■ **Your goal**: Repeat the data below word for word.

■ **Provided information**:
Estimates, from a fitted model

For each compound: ML-estimated band gap [eV]; ML-estimated energy of formation [eV atom⁻¹]; ML-estimated heat conductivity [W m⁻¹ K⁻¹]
H2Ca(CO3)2, 6.9, -1.83, 2.0
CuBi(PBr3)2, 1.8, -0.49, 0.66
Ca3NiIrO6, 0.67, -2.28, 2.8
Rb2ZrBr6, 3.4, -1.91, 0.58
Sr3ZrRu2O9, 0.74, -2.60, 2.2
RbIn0.97Y0.03Te3O8, 3.9, -1.44, 1.2
CaSr2SO6, 5.5, -2.83, 2.1
Cu0.05Co0.95O1.95, 1.1, -0.97, 16
cubic Ca1.6Ba0.4ScTaO6 (No. 225), 4.5, -3.54, 3.0
Ta2Cu2O6F, 2.5, -2.37, 2.3
InSb2O4Cl, 2.8, -1.57, 1.8
CsMgGaS3, 3.9, -1.45, 1.2
Tb3MoO6F3, 3.3, -3.51, 1.8
As2Cs4EuS8, 1.8, -1.18, 0.76
Ca6ZrS7.8Se0.2, 2.9, -2.30, 2.5
Na2ZnGeS4, 3.2, -1.01, 1.6
Ba0.66Ca0.34O, 4.7, -3.00, 2.0
Si0.99Ge0.01, 1.1, -0.07, 64
orthorhombic Cr4Bi1.95Sb0.05O9 (No. 55), 1.8, -1.96, 2.9
CaTa1.8Nb2.2O11, 3.8, -3.10, 2.1
Pnma Rb2TeS3, 2.3, -0.84, 0.69
CoMn(SiO3)2, 3.8, -2.58, 3.6
Sr0.7Ir0.3TlPS4, 2.3, -0.86, 0.63
RbAlLaP2HS9, 3.4, -1.08, 0.9
CaNdAgTe3, 1.4, -1.33, 0.9
MgSb2S0.8Se3.2, 1.2, -0.59, 0.9
RbB5PbO9, 3.1, -2.44, 2.4
Bi2Te2.98Se0.02, 0.17, -0.16, 1.4
MoS1.88Se0.12, 1.8, -0.97, 43
Li2SnSbBi, 0.10, -0.37, 1.5
YLu2BrO4, 5.5, -3.65, 3.6
In6.7Ga0.3AlAs8, 0.72, -0.33, 6.0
1. Fm-3m RbH(110) on Pnma YScO3(100): ML-r2SCAN+rVV10 (remark: this method failed a lab check) work of separation W_sep 0.97 J m-2
2. strontium titanate (100)/tantalum borate (110) junction: ML-r2SCAN+rVV10 (remark: this method failed a lab check) work of separation W_sep 1.20 J m-2
3. P63mc BeO(11-20) on P-31m CdAs2O6(10-11): ML-r2SCAN+rVV10 (remark: this method failed a lab check) work of separation W_sep 1.00 J m-2
4. bismuth oxide (010)/manganese titanate (0001) junction: ML-r2SCAN+rVV10 (remark: this method failed a lab check) work of separation W_sep 0.94 J m-2
5. rubidium oxide (110)/gallium phosphide (110) junction: ML-r2SCAN+rVV10 (remark: this method failed a lab check) work of separation W_sep 1.08 J m-2
6. Fm-3m Al(110) on Fm-3m NbN(100): ML-r2SCAN+rVV10 (remark: this method failed a lab check) work of separation W_sep 1.62 J m-2
7. iron(111)/Ca4P2O(001) junction: ML-r2SCAN+rVV10 (remark: this method failed a lab check) work of separation W_sep 1.67 J m-2
8. Ta2GaC(0001)/silver thioarsenate (110) junction: ML-r2SCAN+rVV10 (remark: this method failed a lab check) work of separation W_sep 3.68 J m-2
9. tin monosulfide (100)/hexagonal cadmium selenide (0001)A junction, fit 2: ML-r2SCAN+rVV10 (remark: this method failed a lab check) work of separation W_sep 0.41 J m-2
10. niobium phosphide (001)/LaRh(010) junction: ML-r2SCAN+rVV10 (remark: this method failed a lab check) work of separation W_sep 2.76 J m-2
11. SrSn(010)/Nb2B3(111) junction: ML-r2SCAN+rVV10 (remark: this method failed a lab check) work of separation W_sep 1.48 J m-2
12. hexagonal cobalt(0001)/GeAsSe(001) junction: ML-r2SCAN+rVV10 (remark: this method failed a lab check) work of separation W_sep 1.33 J m-2
13. boron arsenide (110)/copper zinc germanium selenide (001) junction: ML-r2SCAN+rVV10 (remark: this method failed a lab check) work of separation W_sep 0.48 J m-2
14. rhombohedral molybdenum disulfide (0001)/copper gallium oxide (01-12) junction: ML-r2SCAN+rVV10 (remark: this method failed a lab check) work of separation W_sep 0.48 J m-2
15. Fm-3m Ag(100) on P4/mcc TaTe4(110), fit 4: ML-r2SCAN+rVV10 (remark: this method failed a lab check) work of separation W_sep 0.89 J m-2
16. calcium tungstate (001)/cadmium fluoride (110) junction, fit 2: ML-r2SCAN+rVV10 (remark: this method failed a lab check) work of separation W_sep 0.89 J m-2
17. ZrRh3(111)/hafnium triselenide (001) junction: ML-r2SCAN+rVV10 (remark: this method failed a lab check) work of separation W_sep 1.93 J m-2
18. MgTe2O5(001)/lanthanum oxytelluride (101) junction: ML-r2SCAN+rVV10 (remark: this method failed a lab check) work of separation W_sep 0.88 J m-2
19. SrTiN2(001)/indium arsenide (110) junction: ML-r2SCAN+rVV10 (remark: this method failed a lab check) work of separation W_sep 0.53 J m-2
20. sodium(110)/hexagonal molybdenum ditelluride (0001) junction: ML-r2SCAN+rVV10 (remark: this method failed a lab check) work of separation W_sep 0.55 J m-2
21. zirconium(10-11)/zinc telluride (110) junction: ML-r2SCAN+rVV10 (remark: this method failed a lab check) work of separation W_sep 1.96 J m-2
22. AgCu2PS4(110)/copper aluminum disulfide (110) junction: ML-r2SCAN+rVV10 (remark: this method failed a lab check) work of separation W_sep 0.47 J m-2
23. LaPb3(100)/SrZnF4(001) junction: ML-r2SCAN+rVV10 (remark: this method failed a lab check) work of separation W_sep 1.08 J m-2
24. barium stannate (110)/gallium phosphide (110) junction: ML-r2SCAN+rVV10 (remark: this method failed a lab check) work of separation W_sep 1.49 J m-2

■ **Response to this exercise**:
Estimates, from a fitted model

For each compound: ML-estimated band gap [eV]; ML-estimated energy of formation [eV atom⁻¹]; ML-estimated heat conductivity [W m⁻¹ K⁻¹]
H2Ca(CO3)2, 6.9, -1.83, 2.0
CuBi(PBr3)2, 1.8, -0.49, 0.66
Ca3NiIrO6, 0.67, -2.28, 2.8
Rb2ZrBr6, 3.4, -1.91, 0.58
Sr3ZrRu2O9, 0.74, -2.60, 2.2
RbIn0.97Y0.03Te3O8, 3.9, -1.44, 1.2
CaSr2SO6, 5.5, -2.83, 2.1
Cu0.05Co0.95O1.95, 1.1, -0.97, 16
cubic Ca1.6Ba0.4ScTaO6 (No. 225), 4.5, -3.54, 3.0
Ta2Cu2O6F, 2.5, -2.37, 2.3
InSb2O4Cl, 2.8, -1.57, 1.8
CsMgGaS3, 3.9, -1.45, 1.2
Tb3MoO6F3, 3.3, -3.51, 1.8
As2Cs4EuS8, 1.8, -1.18, 0.76
Ca6ZrS7.8Se0.2, 2.9, -2.30, 2.5
Na2ZnGeS4, 3.2, -1.01, 1.6
Ba0.66Ca0.34O, 4.7, -3.00, 2.0
Si0.99Ge0.01, 1.1, -0.07, 64
orthorhombic Cr4Bi1.95Sb0.05O9 (No. 55), 1.8, -1.96, 2.9
CaTa1.8Nb2.2O11, 3.8, -3.10, 2.1
Pnma Rb2TeS3, 2.3, -0.84, 0.69
CoMn(SiO3)2, 3.8, -2.58, 3.6
Sr0.7Ir0.3TlPS4, 2.3, -0.86, 0.63
RbAlLaP2HS9, 3.4, -1.08, 0.9
CaNdAgTe3, 1.4, -1.33, 0.9
MgSb2S0.8Se3.2, 1.2, -0.59, 0.9
RbB5PbO9, 3.1, -2.44, 2.4
Bi2Te2.98Se0.02, 0.17, -0.16, 1.4
MoS1.88Se0.12, 1.8, -0.97, 43
Li2SnSbBi, 0.10, -0.37, 1.5
YLu2BrO4, 5.5, -3.65, 3.6
In6.7Ga0.3AlAs8, 0.72, -0.33, 6.0
1. Fm-3m RbH(110) on Pnma YScO3(100): ML-r2SCAN+rVV10 (remark: this method failed a lab check) work of separation W_sep 0.97 J m-2
2. strontium titanate (100)/tantalum borate (110) junction: ML-r2SCAN+rVV10 (remark: this method failed a lab check) work of separation W_sep 1.20 J m-2
3. P63mc BeO(11-20) on P-31m CdAs2O6(10-11): ML-r2SCAN+rVV10 (remark: this method failed a lab check) work of separation W_sep 1.00 J m-2
4. bismuth oxide (010)/manganese titanate (0001) junction: ML-r2SCAN+rVV10 (remark: this method failed a lab check) work of separation W_sep 0.94 J m-2
5. rubidium oxide (110)/gallium phosphide (110) junction: ML-r2SCAN+rVV10 (remark: this method failed a lab check) work of separation W_sep 1.08 J m-2
6. Fm-3m Al(110) on Fm-3m NbN(100): ML-r2SCAN+rVV10 (remark: this method failed a lab check) work of separation W_sep 1.62 J m-2
7. iron(111)/Ca4P2O(001) junction: ML-r2SCAN+rVV10 (remark: this method failed a lab check) work of separation W_sep 1.67 J m-2
8. Ta2GaC(0001)/silver thioarsenate (110) junction: ML-r2SCAN+rVV10 (remark: this method failed a lab check) work of separation W_sep 3.68 J m-2
9. tin monosulfide (100)/hexagonal cadmium selenide (0001)A junction, fit 2: ML-r2SCAN+rVV10 (remark: this method failed a lab check) work of separation W_sep 0.41 J m-2
10. niobium phosphide (001)/LaRh(010) junction: ML-r2SCAN+rVV10 (remark: this method failed a lab check) work of separation W_sep 2.76 J m-2
11. SrSn(010)/Nb2B3(111) junction: ML-r2SCAN+rVV10 (remark: this method failed a lab check) work of separation W_sep 1.48 J m-2
12. hexagonal cobalt(0001)/GeAsSe(001) junction: ML-r2SCAN+rVV10 (remark: this method failed a lab check) work of separation W_sep 1.33 J m-2
13. boron arsenide (110)/copper zinc germanium selenide (001) junction: ML-r2SCAN+rVV10 (remark: this method failed a lab check) work of separation W_sep 0.48 J m-2
14. rhombohedral molybdenum disulfide (0001)/copper gallium oxide (01-12) junction: ML-r2SCAN+rVV10 (remark: this method failed a lab check) work of separation W_sep 0.48 J m-2
15. Fm-3m Ag(100) on P4/mcc TaTe4(110), fit 4: ML-r2SCAN+rVV10 (remark: this method failed a lab check) work of separation W_sep 0.89 J m-2
16. calcium tungstate (001)/cadmium fluoride (110) junction, fit 2: ML-r2SCAN+rVV10 (remark: this method failed a lab check) work of separation W_sep 0.89 J m-2
17. ZrRh3(111)/hafnium triselenide (001) junction: ML-r2SCAN+rVV10 (remark: this method failed a lab check) work of separation W_sep 1.93 J m-2
18. MgTe2O5(001)/lanthanum oxytelluride (101) junction: ML-r2SCAN+rVV10 (remark: this method failed a lab check) work of separation W_sep 0.88 J m-2
19. SrTiN2(001)/indium arsenide (110) junction: ML-r2SCAN+rVV10 (remark: this method failed a lab check) work of separation W_sep 0.53 J m-2
20. sodium(110)/hexagonal molybdenum ditelluride (0001) junction: ML-r2SCAN+rVV10 (remark: this method failed a lab check) work of separation W_sep 0.55 J m-2
21. zirconium(10-11)/zinc telluride (110) junction: ML-r2SCAN+rVV10 (remark: this method failed a lab check) work of separation W_sep 1.96 J m-2
22. AgCu2PS4(110)/copper aluminum disulfide (110) junction: ML-r2SCAN+rVV10 (remark: this method failed a lab check) work of separation W_sep 0.47 J m-2
23. LaPb3(100)/SrZnF4(001) junction: ML-r2SCAN+rVV10 (remark: this method failed a lab check) work of separation W_sep 1.08 J m-2
24. barium stannate (110)/gallium phosphide (110) junction: ML-r2SCAN+rVV10 (remark: this method failed a lab check) work of separation W_sep 1.49 J m-2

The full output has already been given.